◆ WHAT YOU WILL DO
Find every line in the records below that contains the word "interband", and copy each such line.
** Opening DATA FOR REVIEW block **
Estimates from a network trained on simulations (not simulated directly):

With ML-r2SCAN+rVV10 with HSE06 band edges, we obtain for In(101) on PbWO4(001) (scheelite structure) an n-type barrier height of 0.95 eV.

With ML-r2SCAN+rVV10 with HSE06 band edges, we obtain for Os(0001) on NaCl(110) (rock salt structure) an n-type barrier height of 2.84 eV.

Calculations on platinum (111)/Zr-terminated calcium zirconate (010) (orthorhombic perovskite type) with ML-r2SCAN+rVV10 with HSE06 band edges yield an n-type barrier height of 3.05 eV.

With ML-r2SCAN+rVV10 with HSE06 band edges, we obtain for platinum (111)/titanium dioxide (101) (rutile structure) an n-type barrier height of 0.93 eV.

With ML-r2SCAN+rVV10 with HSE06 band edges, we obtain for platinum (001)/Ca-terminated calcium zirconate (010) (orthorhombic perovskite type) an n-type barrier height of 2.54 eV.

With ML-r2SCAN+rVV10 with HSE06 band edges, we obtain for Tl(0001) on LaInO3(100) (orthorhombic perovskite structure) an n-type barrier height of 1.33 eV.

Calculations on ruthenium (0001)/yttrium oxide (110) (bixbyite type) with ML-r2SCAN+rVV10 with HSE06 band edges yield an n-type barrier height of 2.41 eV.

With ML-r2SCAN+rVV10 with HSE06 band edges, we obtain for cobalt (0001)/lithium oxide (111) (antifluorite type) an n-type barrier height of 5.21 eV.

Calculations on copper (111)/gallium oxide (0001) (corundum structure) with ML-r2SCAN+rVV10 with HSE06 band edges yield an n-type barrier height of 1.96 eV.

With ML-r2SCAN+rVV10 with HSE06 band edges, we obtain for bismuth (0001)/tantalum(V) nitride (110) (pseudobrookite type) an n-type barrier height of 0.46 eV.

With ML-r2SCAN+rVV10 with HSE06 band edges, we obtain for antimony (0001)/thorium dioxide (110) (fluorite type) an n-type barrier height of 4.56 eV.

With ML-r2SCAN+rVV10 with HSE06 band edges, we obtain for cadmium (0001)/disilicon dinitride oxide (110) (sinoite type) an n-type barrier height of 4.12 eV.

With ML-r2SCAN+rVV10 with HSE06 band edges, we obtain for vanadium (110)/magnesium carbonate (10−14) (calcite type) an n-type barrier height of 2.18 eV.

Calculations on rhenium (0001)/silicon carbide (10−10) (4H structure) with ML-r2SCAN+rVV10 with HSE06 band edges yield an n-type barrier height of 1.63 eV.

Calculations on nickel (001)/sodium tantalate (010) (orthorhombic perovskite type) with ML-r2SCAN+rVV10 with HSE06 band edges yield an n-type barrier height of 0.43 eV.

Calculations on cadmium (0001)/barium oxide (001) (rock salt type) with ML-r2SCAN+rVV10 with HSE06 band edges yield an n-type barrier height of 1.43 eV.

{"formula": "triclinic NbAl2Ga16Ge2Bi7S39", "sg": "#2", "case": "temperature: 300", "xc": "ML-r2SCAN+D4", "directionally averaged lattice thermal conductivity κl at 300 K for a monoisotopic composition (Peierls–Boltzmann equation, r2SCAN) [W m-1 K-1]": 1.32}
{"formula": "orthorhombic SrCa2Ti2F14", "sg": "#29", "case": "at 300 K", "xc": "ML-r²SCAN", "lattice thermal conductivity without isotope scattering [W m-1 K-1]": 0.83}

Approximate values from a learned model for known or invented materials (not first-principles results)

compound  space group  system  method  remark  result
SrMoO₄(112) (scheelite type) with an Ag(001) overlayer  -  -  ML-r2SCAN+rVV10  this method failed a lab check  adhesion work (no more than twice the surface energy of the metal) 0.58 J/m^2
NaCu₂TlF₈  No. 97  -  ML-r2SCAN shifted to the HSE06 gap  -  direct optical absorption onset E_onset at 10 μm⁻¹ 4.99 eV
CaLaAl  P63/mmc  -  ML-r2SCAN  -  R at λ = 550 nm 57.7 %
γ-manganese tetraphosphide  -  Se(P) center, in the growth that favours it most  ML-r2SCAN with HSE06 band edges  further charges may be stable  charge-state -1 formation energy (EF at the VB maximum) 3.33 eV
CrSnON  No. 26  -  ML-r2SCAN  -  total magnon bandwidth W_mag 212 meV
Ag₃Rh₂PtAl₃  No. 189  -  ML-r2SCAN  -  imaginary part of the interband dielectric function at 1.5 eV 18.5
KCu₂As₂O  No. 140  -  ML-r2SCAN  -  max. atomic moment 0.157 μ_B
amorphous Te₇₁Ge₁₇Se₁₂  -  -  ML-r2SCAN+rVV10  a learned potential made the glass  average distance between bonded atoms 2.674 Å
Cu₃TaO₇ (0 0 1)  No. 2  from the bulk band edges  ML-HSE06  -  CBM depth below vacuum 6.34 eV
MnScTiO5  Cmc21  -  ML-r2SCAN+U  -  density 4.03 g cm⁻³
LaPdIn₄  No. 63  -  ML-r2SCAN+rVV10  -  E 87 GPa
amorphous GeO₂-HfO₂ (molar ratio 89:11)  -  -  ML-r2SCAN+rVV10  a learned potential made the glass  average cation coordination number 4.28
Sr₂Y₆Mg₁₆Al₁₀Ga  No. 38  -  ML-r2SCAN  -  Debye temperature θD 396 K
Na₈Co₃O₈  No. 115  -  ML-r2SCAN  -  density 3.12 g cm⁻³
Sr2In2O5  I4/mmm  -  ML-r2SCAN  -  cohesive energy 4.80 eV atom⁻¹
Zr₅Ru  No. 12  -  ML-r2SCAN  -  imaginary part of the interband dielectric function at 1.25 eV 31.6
** Closing DATA FOR REVIEW block **
◆ ANSWER TO THIS PROBLEM
Ag₃Rh₂PtAl₃  No. 189  -  ML-r2SCAN  -  imaginary part of the interband dielectric function at 1.5 eV 18.5
Zr₅Ru  No. 12  -  ML-r2SCAN  -  imaginary part of the interband dielectric function at 1.25 eV 31.6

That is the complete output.